* [Problem details]: Look below for the line containing "[r²SCAN+rVV10] Ba₂CaPd₄Bi₃ (space" and the line containing "[DFT-PBEsol] trigonal RbLiRuF₆"; repeat exactly those two lines and all lines between them, and nothing else.

Saved data entries
Computed values

Mn1 Rh2 Zn1 [Fm$\bar{3}$m, cubic]
functional: r2SCAN
crystallographic density D$_x$: 10.01 g/cc
energy above the convex hull of competing phases: -34 meV/atom
cohesive energy: 4.36 eV atom⁻¹
density of states at the Fermi level: 0.60 per eV per atom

amorphous SiO2 surface with an OH density of 4.1 nm⁻², reaction O-H* + HfCl4 → O-HfCl3* + HCl at a full inhibitor layer of benzotriazole (bound by benzotriazole + OH* → C6H4N3* + H2O; 2.1 per nm²), less one molecule per cell,, 1.45 nm² supercell by optB88-vdW//r²SCAN+rVV10 (remark: not checked against measurements; one patch of a glass that a learned potential made; the reference layer relaxed to a lower form; the slab has a lower form) -> TS energy relative to separated reactants -0.19 eV, transition-state energy relative to the adsorbed state 1.19 eV, change in transition-state energy due to the inhibitor (inhibited − uninhibited, most favorable site on each) 0.50 eV, ΔE_r for forming the adsorbed products from the non-interacting reactants -0.48 eV, reaction energy between isolated reactants and isolated products -0.51 eV
NH2/NH-terminated amorphous Si3N4 (4.3 NH2/nm², 4.3 NH/nm²), reaction Mo(CO)6 → Mo(CO)5* + CO at a full inhibitor layer of acetic acid (bound by AcOH + NH2* → C2H3O2* + NH3; 4.3 per nm²), less one molecule per cell,, 1.16 nm² supercell by ωB97M-V//r²SCAN+rVV10 (remark: not checked against measurements; its edge-sharing tetrahedra may be unusually reactive; one patch of a glass that a learned potential made; the slab has a lower form) -> TS energy relative to separated reactants 0.46 eV, transition-state energy relative to the adsorbed state 1.13 eV, change in transition-state energy due to the inhibitor (inhibited − uninhibited, most favorable site on each) -0.11 eV, ΔE_r for forming the adsorbed products from the non-interacting reactants 0.00 eV, reaction energy between isolated reactants and isolated products 0.20 eV
pristine W(110), reaction Ru(EtCp)2 → C14H17Ru* + H* (by C-H scission; Ru(EtCp)2 = bis(ethylcyclopentadienyl)ruthenium) at a full inhibitor layer of 3-hexyne (bound by hexyne → C6H9* + ½ H2; 3.4 per nm²), 1.48 nm² supercell by r²SCAN+rVV10 (remark: not checked against measurements; an unconfirmed saddle) -> TS energy relative to separated reactants 1.23 eV, transition-state energy relative to the adsorbed state 1.99 eV, change in transition-state energy due to the inhibitor (inhibited − uninhibited, most favorable site on each) 5.25 eV
pristine Ru(0001), reaction [I]* + Hf(NMe2)4 → NMe2* + [I]Hf(NMe2)3* (Hf(NMe2)4 = tetrakis(dimethylamido)hafnium) at a full inhibitor layer of iodoethane (bound by EtI → C2H4* + I* + ½ H2; 2.5 per nm²), less one molecule per cell,, 1.57 nm² supercell by rev-vdW-DF2//r²SCAN+rVV10 (remark: not checked against measurements) -> TS energy relative to separated reactants -0.04 eV, transition-state energy relative to the adsorbed state 0.64 eV, ΔE_r for forming the adsorbed products from the non-interacting reactants -0.40 eV, reaction energy between isolated reactants and isolated products 0.97 eV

First-principles data

tetragonal Nb3Cu2Al (P4/mmm) / DFT (PBEsol) / lowest optical-branch frequency at the BZ center (negative for an imaginary mode): 96.34 cm⁻¹ / e-ph resistivity at 300 K (I ∥ ab): 13.16 μΩ·cm / e-ph resistivity at 300 K (I ∥ c): 73.42 μΩ·cm / dimensionless electron–phonon coupling λel-ph: 0.434 / electron mean free path (EMFP) at 300 K: 6.143 nm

[r²SCAN+rVV10] Ba₂CaPd₄Bi₃ (space group P-4m2): bare conduction-electron plasma energy E_p = 3.05 eV, smallest principal value of unscreened ħω_p = 2.17 eV, lowest plasmon energy ħω_pl = 11.02 eV, solar absorptance α_s (opaque) = 52 %, daylight transmission at 10 nm thickness = 42 %, bandwidth of hyperbolic dispersion = 0.00 eV
[r²SCAN] Li₃PmY₂S₆ (space group C2/m): V_zz at the Y nucleus = 0.82 ×10²¹ V/m², EFG asymmetry parameter η at the Y site = 0.07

compound; space group; system; functional; electron affinity (EA) [eV]; experimental value
Li2PbF6(11-20); P-31m, No. 162; 7.6-Å-thick slab; PBEsol; 7.3; -
SiSSe; P21/c; sheet, 1 layer; LAK; 3.0; -
Cd3SSe2(10-10); P63mc, No. 186; 7.3-Å-thick slab; LDA; 4.6; -
AgSbS2(010); P2/c, No. 13; 11.4-Å-thick slab; LDA; 4.1; -
RbKCl2(110); Fm-3m, No. 225; 5.4-Å-thick slab; OFR2; 1.0; -
CdS(11-20); R3m, No. 160; 10.3-Å-thick slab; r2SCAN+D3(BJ); 4.2; CdS (P63mc): electron affinity = 4.5 eV
Tl2PtCl5Br; I4mm; (100) surface, 10.4 Å film; LDA; 5.5; -
HgZnS2; -; film with its surfaces parallel to the (110) planes, ca. 8 Å thick, in the ordered crystal's own setting; HSE06; 4.0; -
Be3ZnO4(100); I-42m, No. 121; 10.0-Å-thick slab; r2SCAN; 6.1; -
In2SnO5(001); Cmcm, No. 63; 5.2-Å-thick slab; r2SCAN; 4.4; -
Ba2PdO3(001); Immm, No. 71; 19.8-Å-thick slab; r2SCAN; 2.1; -
BeCd2SeTe2(010); Imm2, No. 44; 8.5-Å-thick slab; TASK; 2.8; -
BaMg2Bi2(101); I4/mmm, No. 139; 13.2-Å-thick slab; HSE06; 3.5; -
KGdTe4(100); P4/nbm, No. 125; 10.1-Å-thick slab; HSE12s; 3.7; -
AcZnPO(100); P4/nmm, No. 129; 10.2-Å-thick slab; r2SCAN; 2.6; -
NaMg2InSe4; I-42m; (100) surface, 15.6 Å film; PBEsol; 4.3; -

[r2SCAN+rVV10] tetragonal Ti₃TaMn₂ (space group P4/mmm) (remark: doubtful: it includes the strain energy of another functional's geometry): formation enthalpy = -0.07 eV per atom
[DFT-PBEsol] trigonal RbLiRuF₆ (space group P312): formation enthalpy = -2.31 eV per atom
[PET-OMAD-S (machine-learned potential)] VP4 (space group C2/c): formation enthalpy = -0.43 eV per atom
[mBEEF] tetragonal YGeS (space group P4/nmm) (remark: doubtful: it includes the strain energy of another functional's geometry): formation enthalpy = -1.46 eV per atom
[DFT (LDA)] monoclinic C₄N₂H₁₂Br (space group P2₁/c) (remark: doubtful: it includes the strain energy of another functional's geometry): formation enthalpy = -0.39 eV per atom
[PET-MAD-S 1.6 (machine-learned potential)] ZrTiV2N4 (space group R3m): formation enthalpy = -1.55 eV per atom
[DFT-r2SCAN] Sc5Au4In (space group P4/mmm): formation enthalpy = -0.81 eV per atom
[DFT-PBEsol] tetragonal silver gallium oxide (space group I4̄2d): formation enthalpy = -1.20 eV per atom
[MACE-MPA-0 (machine-learned potential)] orthorhombic CsRb₃Au₄O₄ (space group Imm2): formation enthalpy = -0.93 eV per atom
[SG4] tetragonal Y₃Au₂Ga (space group P4/mmm) (remark: doubtful: it includes the strain energy of another functional's geometry): formation enthalpy = -0.77 eV per atom
[PET-OMat-S (machine-learned potential)] tetragonal Hf₅TaFe₄ (space group P4/mmm): formation enthalpy = -0.24 eV per atom
[DFT (LDA)] orthorhombic HgZn₄Te₅ (space group Imm2) (remark: doubtful: it includes the strain energy of another functional's geometry): formation enthalpy = -0.21 eV per atom
[DFT-HSE06] tetragonal FeAu₄ (space group I4/mmm) (remark: doubtful: it includes the strain energy of another functional's geometry): formation enthalpy = -0.04 eV per atom
[DFT-r2SCAN] W3Mo3Al2 (space group R32): formation enthalpy = -0.17 eV per atom
[MACE-MPA-0 (machine-learned potential)] CaLaSi2 (space group Cmcm): formation enthalpy = -0.63 eV per atom
[PET-MAD-S 1.6 (machine-learned potential)] Mg6ZrSc7 (space group Amm2): formation enthalpy = -0.02 eV per atom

* [Finished task]:
[r²SCAN+rVV10] Ba₂CaPd₄Bi₃ (space group P-4m2): bare conduction-electron plasma energy E_p = 3.05 eV, smallest principal value of unscreened ħω_p = 2.17 eV, lowest plasmon energy ħω_pl = 11.02 eV, solar absorptance α_s (opaque) = 52 %, daylight transmission at 10 nm thickness = 42 %, bandwidth of hyperbolic dispersion = 0.00 eV
[r²SCAN] Li₃PmY₂S₆ (space group C2/m): V_zz at the Y nucleus = 0.82 ×10²¹ V/m², EFG asymmetry parameter η at the Y site = 0.07

compound; space group; system; functional; electron affinity (EA) [eV]; experimental value
Li2PbF6(11-20); P-31m, No. 162; 7.6-Å-thick slab; PBEsol; 7.3; -
SiSSe; P21/c; sheet, 1 layer; LAK; 3.0; -
Cd3SSe2(10-10); P63mc, No. 186; 7.3-Å-thick slab; LDA; 4.6; -
AgSbS2(010); P2/c, No. 13; 11.4-Å-thick slab; LDA; 4.1; -
RbKCl2(110); Fm-3m, No. 225; 5.4-Å-thick slab; OFR2; 1.0; -
CdS(11-20); R3m, No. 160; 10.3-Å-thick slab; r2SCAN+D3(BJ); 4.2; CdS (P63mc): electron affinity = 4.5 eV
Tl2PtCl5Br; I4mm; (100) surface, 10.4 Å film; LDA; 5.5; -
HgZnS2; -; film with its surfaces parallel to the (110) planes, ca. 8 Å thick, in the ordered crystal's own setting; HSE06; 4.0; -
Be3ZnO4(100); I-42m, No. 121; 10.0-Å-thick slab; r2SCAN; 6.1; -
In2SnO5(001); Cmcm, No. 63; 5.2-Å-thick slab; r2SCAN; 4.4; -
Ba2PdO3(001); Immm, No. 71; 19.8-Å-thick slab; r2SCAN; 2.1; -
BeCd2SeTe2(010); Imm2, No. 44; 8.5-Å-thick slab; TASK; 2.8; -
BaMg2Bi2(101); I4/mmm, No. 139; 13.2-Å-thick slab; HSE06; 3.5; -
KGdTe4(100); P4/nbm, No. 125; 10.1-Å-thick slab; HSE12s; 3.7; -
AcZnPO(100); P4/nmm, No. 129; 10.2-Å-thick slab; r2SCAN; 2.6; -
NaMg2InSe4; I-42m; (100) surface, 15.6 Å film; PBEsol; 4.3; -

[r2SCAN+rVV10] tetragonal Ti₃TaMn₂ (space group P4/mmm) (remark: doubtful: it includes the strain energy of another functional's geometry): formation enthalpy = -0.07 eV per atom
[DFT-PBEsol] trigonal RbLiRuF₆ (space group P312): formation enthalpy = -2.31 eV per atom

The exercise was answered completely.